_WHAT TO DO_
Lines to restate from the data below: from the one containing "DFT (r2SCAN) predicts that TaFeAl" to the one containing "r2SCAN+D4 predicts that", both included. Give them again exactly, and only them.

------------------------

Simulation summary

When Br5Te2Zr [C2/m] is calculated with r2SCAN+rVV10, the valence-band separation Ev1 − Ev2 is 0.05 eV. When Li2PbCdF8 [Cmmm] is calculated with r2SCAN meta-GGA, the valence-band separation Ev1 − Ev2 is 0.37 eV. When C4H14N12O2 [P2_1/c] is calculated with r2SCAN+rVV10, the valence-band separation Ev1 − Ev2 is 0.00 eV. We ran r2SCAN+rVV10 on Cl6Fr2Pb [Fm-3m] and found that its valence-band separation Ev1 − Ev2 is 0.00 eV. We ran r2SCAN meta-GGA on CsF8ScSn2 [P-1] and found that its valence-band separation Ev1 − Ev2 is 1.13 eV. We ran r2SCAN+rVV10 on Ga2Se4Sn [Cccm] and found that its valence-band separation Ev1 − Ev2 is 0.48 eV. When CaZnAs [C2/m] is calculated with r2SCAN meta-GGA, the valence-band separation Ev1 − Ev2 is 0.73 eV. We ran r2SCAN meta-GGA on B2KO6Sb [Cc] and found that its valence-band separation Ev1 − Ev2 is 0.16 eV. When CaS8SrY4 [R3m] is calculated with r2SCAN+rVV10, the valence-band separation Ev1 − Ev2 is 0.03 eV. We ran r2SCAN+rVV10 on Cs2HfCl4F2 [C2/m] and found that its valence-band separation Ev1 − Ev2 is 0.04 eV. When Cs3Ho2Te6Tm [C2/m] is calculated with r2SCAN+rVV10, the valence-band separation Ev1 − Ev2 is 0.00 eV. We ran r2SCAN+rVV10 on Cl8In2RbTa [P2/m] and found that its valence-band separation Ev1 − Ev2 is 0.71 eV.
Computed values

vdW-DF2 run on GaAl3Sb4 [P3m1], neutral Sb antisite on the Ga site (Sb_Ga), 32-atom cell, from the pure elements (remark: doubtful: it includes the strain energy of another functional's geometry) finished: defect formation energy = 1.95 eV
GGA-PBEsol run on Cd7ZnS7Te [R3m], neutral vacant S site (Va_S) (site 6 of 7), 48-atom cell, from the pure elements finished: defect formation energy = 2.75 eV
r2SCAN+SOC run on Ba4Sr4Ca5 [P-1], neutral Sr-on-Ca antisite (next to 4 Ba and 8 Ca), 26-atom cell, from the pure elements (remark: doubtful: it includes the strain energy of another functional's geometry) finished: defect formation energy = -0.03 eV
AM05 run on Ti4InN2S [P-6m2], neutral Ti vacancy (site 2 of 2), 32-atom cell, from the pure elements (remark: doubtful: it includes the strain energy of another functional's geometry) finished: defect formation energy = 3.18 eV
HSE run on ZrCu6Ga6 [C2/m], neutral Ga antisite on the Cu site (Ga_Cu) (site 1 of 2), 26-atom cell, from the pure elements (remark: doubtful: it includes the strain energy of another functional's geometry) finished: defect formation energy = 0.64 eV
r²SCAN run on Ge3Si11C2 [P1], neutral Si vacancy (site 9 of 11), 32-atom cell, from the pure elements finished: defect formation energy = 1.80 eV
PET-OMat-S (machine-learned potential) run on CaZn [Cmcm], neutral C interstitial (C_i), 24-atom cell, Zn-rich finished: defect formation energy = 1.31 eV
PET-OMAD-S (machine-learned potential) run on Ta8Mo [I4/mmm], neutral H interstitial (H_i), 27-atom cell, from the pure elements finished: defect formation energy = -0.55 eV
SCAN+rVV10 run on CoPtNi2Al4 [I4/mmm], neutral Pt-on-Ni antisite, 32-atom cell, from the pure elements (remark: doubtful: it includes the strain energy of another functional's geometry) finished: defect formation energy = -1.11 eV
r2SCAN+SOC run on Sc4PtZn2Ga [R-3m], neutral Zn antisite on the Pt site (Zn_Pt), 32-atom cell, from the pure elements (remark: doubtful: it includes the strain energy of another functional's geometry) finished: defect formation energy = 1.88 eV
LDA run on In2Ga6P7As [Cm], neutral vacant Ga site (Va_Ga) (site 2 of 4), 32-atom cell, from the pure elements (remark: doubtful: it includes the strain energy of another functional's geometry) finished: defect formation energy = 3.82 eV
r²SCAN run on Ba2SrReO6 [C2/m], neutral vacant Ba site (Va_Ba), 30-atom cell, from the pure elements finished: defect formation energy = 3.53 eV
DFT (PBEsol) gives Zr2Si3 (space group #59) an elastic shear modulus of 99 GPa and a Young's modulus of 241 GPa.

DFT (r2SCAN) gives CaPt3O6 (space group #65) an elastic shear modulus of 73 GPa and a Young's modulus of 195 GPa.

DFT (r2SCAN) predicts that TaFeAl (space group Imma) has an elastic shear modulus of 127 GPa and a Young's modulus of 308 GPa.

r2SCAN+rVV10 gives LiRu2Cu (space group #164) an elastic shear modulus of 42 GPa and a Young's modulus of 115 GPa.

r2SCAN+U gives LaNiF6 (space group #2) an elastic shear modulus of 37 GPa and a Young's modulus of 97 GPa.

DFT (r2SCAN) gives Ti2MoN3 (space group P-3m1) an elastic shear modulus of 165 GPa and a Young's modulus of 422 GPa.

r2SCAN+D4 predicts that VO2(OH)·H2O (space group #7) has an elastic shear modulus of 41 GPa and a Young's modulus of 93 GPa.

DFT (r2SCAN) predicts that Ca3Hf7C5O3N2 (space group #123) has an elastic shear modulus of 151 GPa and a Young's modulus of 360 GPa.

DFT (PBEsol) predicts that Cs2RuRh3Sb4 (space group #21) has an elastic shear modulus of 25 GPa and a Young's modulus of 61 GPa.

DFT (r2SCAN) gives Ge3Si (space group #115) an elastic shear modulus of 60 GPa and a Young's modulus of 142 GPa.

DFT (r2SCAN) gives Ta3Pd5Te2 (space group #38) an elastic shear modulus of 30 GPa and a Young's modulus of 75 GPa.

DFT (r2SCAN) predicts that Zr5Si4 (space group P41212) has an elastic shear modulus of 89 GPa and a Young's modulus of 220 GPa.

Crystal & System & Theory & Remark & Arrhenius activation energy of the reaction from the adsorbed state at 400 °C [eV] & log10 k_fwd (k_fwd in s⁻¹, adsorbed reactant) at 400 °C & log10 of the reactive sticking probability at 400 °C \\
\hline
bare amorphous HfO2 surface & reaction [C2H6N]* + MoO2Cl2 → Cl* + [C2H6N]MoO2Cl at a full inhibitor layer of (dimethylamino)trimethylsilane (bound by SiMe3(NMe2) → SiC3H9* + C2H6N*; 0.8 per nm²), surface cell area 1.19 nm², p = 10 Pa & transition-state theory on rev-vdW-DF2//r2SCAN+rVV10 & not checked against measurements; from a constrained structure, not a true saddle; one patch of a glass that a learned potential made; with estimated vibrations & 1.27 & 3.7 & -5.0 \\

Simulation summary

1. YCo₆ in No. 136: r2SCAN meta-GGA max. atomic moment 1.88 Bohr magnetons, μ_0M_s 1.23 T, abs(P(E_F)) 34 %, energy by which FM order is favored over the best competing order 167 meV per magnetic atom
2. Co₄Be₃P in No. 1: r2SCAN meta-GGA formation energy -0.21 eV atom⁻¹
3. TmScTeS2 in Imm2: r2SCAN meta-GGA (remark: 4f moments left out) magnetization M 0.00 μ_B/atom
4. La₂CoO₃F₃ in No. 15: r2SCAN meta-GGA formation energy -3.28 eV atom⁻¹
5. Nb4O3 in Pm-3m: DFT (PBE) crystal density 8.16 g/cm3, decomposition energy ΔE_d (compound minus competing phases) 452 meV/atom, E_coh 6.61 eV atom⁻¹, density of states at the Fermi energy 0.51 per eV per atom
6. K₂FeSbSe₄ in No. 2: r²SCAN+rVV10 max. atomic moment 3.41 Bohr magnetons, μ_0M_s 0.00 T
7. K₂Pd₄As₂F in No. 166: r2SCAN meta-GGA atomic volume 20.3 Å³ per atom
8. Rb₃BaI₅ in No. 194: r2SCAN meta-GGA magnetization M 0.00 μ_B/atom
9. KNa₅Bi₂ in No. 160: r²SCAN+rVV10 magnetization M 0.00 μ_B/atom
10. Y₃BiS₆ in No. 12: r²SCAN+rVV10 magnetization M 0.00 μ_B/atom
11. MnCrF7 in Imma: r²SCAN+U atomic volume 12.9 Å³ per atom
12. KCuRu₂O₆ in No. 12: r²SCAN+rVV10 max. atomic moment 0.63 Bohr magnetons, μ_0M_s 0.00 T, abs(P(E_F)) 0.0 %, energy by which FM order is favored over the best competing order -9 meV per magnetic atom
13. Li₂SiAs₂ in No. 122: r2SCAN meta-GGA atomic volume 19.5 Å³ per atom
14. NaAcSe₂ in No. 166: r²SCAN+rVV10 magnetization M 0.00 μ_B/atom
15. lead(II) orthovanadate (Pb₃V₂O₈) in No. 5: DFT (PBE) crystal density 6.65 g/cm3, decomposition energy ΔE_d (compound minus competing phases) -22 meV/atom, E_coh 5.34 eV atom⁻¹
16. Sr₇Co₂O₁₁ in No. 139: r2SCAN meta-GGA crystal density 5.33 g/cm3, decomposition energy ΔE_d (compound minus competing phases) 35 meV/atom, E_coh 5.13 eV atom⁻¹, density of states at the Fermi energy 0.32 per eV per atom
17. Li₂(BF₄)F in No. 111: DFT (PBE) modulus of elasticity in shear 6.7 GPa, tensile modulus 18 GPa
18. TaMnCo₂ in No. 225: r2SCAN meta-GGA magnetization M 1.50 μ_B/atom
19. LiCa₂LuO₄ in No. 42: HSE06 hybrid DFT theoretical E_g^dir 5.75 eV
20. WReO4 in P2/c: r2SCAN meta-GGA magnetization M 0.00 μ_B/atom
21. anhydrous beryllium sulfate (BeSO₄) in No. 9: r2SCAN meta-GGA magnetization M 0.00 μ_B/atom
22. KCuSe in No. 194: HSE06 hybrid DFT theoretical band gap E_g 1.31 eV
23. cobalt manganite (CoMn₂O₄) in No. 8: r²SCAN+rVV10 magnetization M 0.43 μ_B/atom; vs observed: CoMn2O4 (spinel): saturation moment per atom 0.014 μB (4 K)
24. KZnSb in P213: HSE06 hybrid DFT theoretical E_g^dir 1.64 eV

------------------------

_YOUR SOLUTION_
DFT (r2SCAN) predicts that TaFeAl (space group Imma) has an elastic shear modulus of 127 GPa and a Young's modulus of 308 GPa.

r2SCAN+rVV10 gives LiRu2Cu (space group #164) an elastic shear modulus of 42 GPa and a Young's modulus of 115 GPa.

r2SCAN+U gives LaNiF6 (space group #2) an elastic shear modulus of 37 GPa and a Young's modulus of 97 GPa.

DFT (r2SCAN) gives Ti2MoN3 (space group P-3m1) an elastic shear modulus of 165 GPa and a Young's modulus of 422 GPa.

r2SCAN+D4 predicts that VO2(OH)·H2O (space group #7) has an elastic shear modulus of 41 GPa and a Young's modulus of 93 GPa.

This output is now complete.